> **Assignment**: A stretch of the entries below is to be set down exactly, running from the line with "Calculations on B2 YbIn" through the line with "With surrogate r2SCAN+rVV10, we obtain for cubic YH<sub>2</sub>", both included, and no other line.

(Stored data entries)
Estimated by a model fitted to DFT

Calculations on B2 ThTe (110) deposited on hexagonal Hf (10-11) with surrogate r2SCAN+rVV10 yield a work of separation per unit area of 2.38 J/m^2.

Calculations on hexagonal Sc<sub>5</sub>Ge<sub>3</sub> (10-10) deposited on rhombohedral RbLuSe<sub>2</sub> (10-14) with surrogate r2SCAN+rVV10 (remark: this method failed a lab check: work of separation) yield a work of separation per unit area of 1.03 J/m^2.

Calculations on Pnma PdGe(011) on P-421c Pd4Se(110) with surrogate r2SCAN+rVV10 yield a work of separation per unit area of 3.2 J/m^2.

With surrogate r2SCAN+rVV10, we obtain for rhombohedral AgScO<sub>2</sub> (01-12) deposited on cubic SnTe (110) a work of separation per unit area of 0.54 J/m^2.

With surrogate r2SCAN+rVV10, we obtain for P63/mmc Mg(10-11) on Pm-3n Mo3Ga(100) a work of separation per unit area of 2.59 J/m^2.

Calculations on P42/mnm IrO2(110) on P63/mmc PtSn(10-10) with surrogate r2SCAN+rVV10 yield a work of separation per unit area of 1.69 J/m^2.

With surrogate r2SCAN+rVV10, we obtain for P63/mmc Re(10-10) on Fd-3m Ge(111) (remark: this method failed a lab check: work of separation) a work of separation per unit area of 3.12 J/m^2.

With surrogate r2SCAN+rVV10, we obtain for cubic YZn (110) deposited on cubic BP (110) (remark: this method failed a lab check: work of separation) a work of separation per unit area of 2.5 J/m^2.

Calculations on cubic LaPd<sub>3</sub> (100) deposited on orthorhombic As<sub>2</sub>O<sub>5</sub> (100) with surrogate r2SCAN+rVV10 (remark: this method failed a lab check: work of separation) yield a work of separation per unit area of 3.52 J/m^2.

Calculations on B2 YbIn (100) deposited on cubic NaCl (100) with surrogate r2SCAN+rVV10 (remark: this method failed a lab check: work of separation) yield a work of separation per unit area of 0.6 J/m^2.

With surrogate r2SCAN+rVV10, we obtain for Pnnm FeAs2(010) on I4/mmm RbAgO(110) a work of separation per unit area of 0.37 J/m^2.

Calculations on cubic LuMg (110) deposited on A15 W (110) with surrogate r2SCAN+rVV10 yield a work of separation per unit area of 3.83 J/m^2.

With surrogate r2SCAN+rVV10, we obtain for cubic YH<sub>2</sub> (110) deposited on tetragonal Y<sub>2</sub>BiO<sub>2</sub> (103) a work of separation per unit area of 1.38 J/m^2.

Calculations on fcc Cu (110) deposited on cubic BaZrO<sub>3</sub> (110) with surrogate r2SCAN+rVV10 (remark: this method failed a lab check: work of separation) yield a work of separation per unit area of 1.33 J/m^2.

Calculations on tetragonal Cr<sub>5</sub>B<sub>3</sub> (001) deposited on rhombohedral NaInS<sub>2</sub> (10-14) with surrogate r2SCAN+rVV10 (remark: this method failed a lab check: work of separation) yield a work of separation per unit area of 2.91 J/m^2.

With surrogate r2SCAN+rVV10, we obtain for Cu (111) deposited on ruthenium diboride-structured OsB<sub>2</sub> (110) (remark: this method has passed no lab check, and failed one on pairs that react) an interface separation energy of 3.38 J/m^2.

* * *

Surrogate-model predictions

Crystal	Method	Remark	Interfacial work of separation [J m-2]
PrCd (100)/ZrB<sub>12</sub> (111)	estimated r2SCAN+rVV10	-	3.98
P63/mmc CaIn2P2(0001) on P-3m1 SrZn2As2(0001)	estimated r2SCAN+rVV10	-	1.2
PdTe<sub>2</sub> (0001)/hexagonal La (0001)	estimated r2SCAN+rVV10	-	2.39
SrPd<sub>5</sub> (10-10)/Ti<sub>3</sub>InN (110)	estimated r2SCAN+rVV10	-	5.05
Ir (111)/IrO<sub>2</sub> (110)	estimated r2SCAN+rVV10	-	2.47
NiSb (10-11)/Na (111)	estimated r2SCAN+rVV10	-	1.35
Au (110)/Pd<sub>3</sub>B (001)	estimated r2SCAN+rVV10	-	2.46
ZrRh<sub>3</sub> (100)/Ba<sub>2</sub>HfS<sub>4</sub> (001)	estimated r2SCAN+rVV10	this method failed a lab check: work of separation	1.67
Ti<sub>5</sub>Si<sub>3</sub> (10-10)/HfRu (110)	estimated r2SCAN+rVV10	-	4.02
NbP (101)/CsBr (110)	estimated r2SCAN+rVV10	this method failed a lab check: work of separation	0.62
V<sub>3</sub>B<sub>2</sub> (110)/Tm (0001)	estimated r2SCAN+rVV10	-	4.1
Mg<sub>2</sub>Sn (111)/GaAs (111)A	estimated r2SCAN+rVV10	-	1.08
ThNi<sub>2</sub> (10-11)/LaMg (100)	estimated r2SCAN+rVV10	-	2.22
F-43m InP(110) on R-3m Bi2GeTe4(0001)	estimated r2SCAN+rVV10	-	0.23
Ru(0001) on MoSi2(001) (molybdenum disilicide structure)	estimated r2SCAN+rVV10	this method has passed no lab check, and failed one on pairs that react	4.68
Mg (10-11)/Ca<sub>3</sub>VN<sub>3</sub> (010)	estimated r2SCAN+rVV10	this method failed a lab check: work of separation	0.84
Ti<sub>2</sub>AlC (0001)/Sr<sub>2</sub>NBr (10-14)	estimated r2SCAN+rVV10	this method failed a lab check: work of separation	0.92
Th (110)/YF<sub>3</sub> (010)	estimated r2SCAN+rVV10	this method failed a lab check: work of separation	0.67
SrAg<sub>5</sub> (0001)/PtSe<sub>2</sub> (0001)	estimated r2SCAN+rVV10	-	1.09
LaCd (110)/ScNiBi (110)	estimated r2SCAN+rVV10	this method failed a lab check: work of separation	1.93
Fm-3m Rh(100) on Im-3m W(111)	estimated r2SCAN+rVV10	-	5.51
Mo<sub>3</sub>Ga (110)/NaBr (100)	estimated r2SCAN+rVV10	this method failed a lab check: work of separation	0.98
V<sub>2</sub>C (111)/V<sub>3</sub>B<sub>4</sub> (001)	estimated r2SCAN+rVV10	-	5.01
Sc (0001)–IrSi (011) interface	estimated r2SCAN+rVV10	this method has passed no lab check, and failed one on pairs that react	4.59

==

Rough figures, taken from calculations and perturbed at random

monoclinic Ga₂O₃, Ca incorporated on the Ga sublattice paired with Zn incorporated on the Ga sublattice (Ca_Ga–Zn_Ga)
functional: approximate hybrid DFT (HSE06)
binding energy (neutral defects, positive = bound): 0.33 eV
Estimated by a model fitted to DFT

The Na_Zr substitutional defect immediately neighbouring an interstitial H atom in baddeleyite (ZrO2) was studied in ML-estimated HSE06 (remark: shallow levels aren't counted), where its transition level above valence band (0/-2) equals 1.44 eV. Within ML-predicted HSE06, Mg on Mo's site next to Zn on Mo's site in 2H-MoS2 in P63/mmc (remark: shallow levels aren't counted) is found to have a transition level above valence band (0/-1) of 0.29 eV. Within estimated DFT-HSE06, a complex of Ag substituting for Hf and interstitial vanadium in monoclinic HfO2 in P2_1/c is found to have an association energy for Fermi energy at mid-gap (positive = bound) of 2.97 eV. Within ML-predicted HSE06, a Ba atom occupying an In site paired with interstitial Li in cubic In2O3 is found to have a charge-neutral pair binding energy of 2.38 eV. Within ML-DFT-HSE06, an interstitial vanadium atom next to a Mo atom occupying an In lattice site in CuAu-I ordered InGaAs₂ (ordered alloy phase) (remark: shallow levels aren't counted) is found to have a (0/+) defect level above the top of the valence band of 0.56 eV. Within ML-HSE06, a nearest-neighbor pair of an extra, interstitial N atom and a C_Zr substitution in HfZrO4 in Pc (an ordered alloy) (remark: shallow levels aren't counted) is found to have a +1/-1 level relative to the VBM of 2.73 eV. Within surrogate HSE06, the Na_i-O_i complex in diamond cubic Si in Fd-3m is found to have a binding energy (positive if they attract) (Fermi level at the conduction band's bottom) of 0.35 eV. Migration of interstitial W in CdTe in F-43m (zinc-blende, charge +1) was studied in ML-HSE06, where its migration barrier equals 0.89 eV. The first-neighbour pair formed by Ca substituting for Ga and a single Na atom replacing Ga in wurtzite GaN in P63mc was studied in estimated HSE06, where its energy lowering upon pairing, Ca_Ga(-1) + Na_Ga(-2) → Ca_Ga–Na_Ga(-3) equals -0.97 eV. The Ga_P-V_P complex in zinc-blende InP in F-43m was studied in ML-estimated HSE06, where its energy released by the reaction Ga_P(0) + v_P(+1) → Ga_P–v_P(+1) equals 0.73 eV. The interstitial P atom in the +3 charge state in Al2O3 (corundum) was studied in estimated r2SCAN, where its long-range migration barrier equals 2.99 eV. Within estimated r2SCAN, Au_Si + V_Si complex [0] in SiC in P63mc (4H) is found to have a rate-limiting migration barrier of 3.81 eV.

> **Written response**:
Calculations on B2 YbIn (100) deposited on cubic NaCl (100) with surrogate r2SCAN+rVV10 (remark: this method failed a lab check: work of separation) yield a work of separation per unit area of 0.6 J/m^2.

With surrogate r2SCAN+rVV10, we obtain for Pnnm FeAs2(010) on I4/mmm RbAgO(110) a work of separation per unit area of 0.37 J/m^2.

Calculations on cubic LuMg (110) deposited on A15 W (110) with surrogate r2SCAN+rVV10 yield a work of separation per unit area of 3.83 J/m^2.

With surrogate r2SCAN+rVV10, we obtain for cubic YH<sub>2</sub> (110) deposited on tetragonal Y<sub>2</sub>BiO<sub>2</sub> (103) a work of separation per unit area of 1.38 J/m^2.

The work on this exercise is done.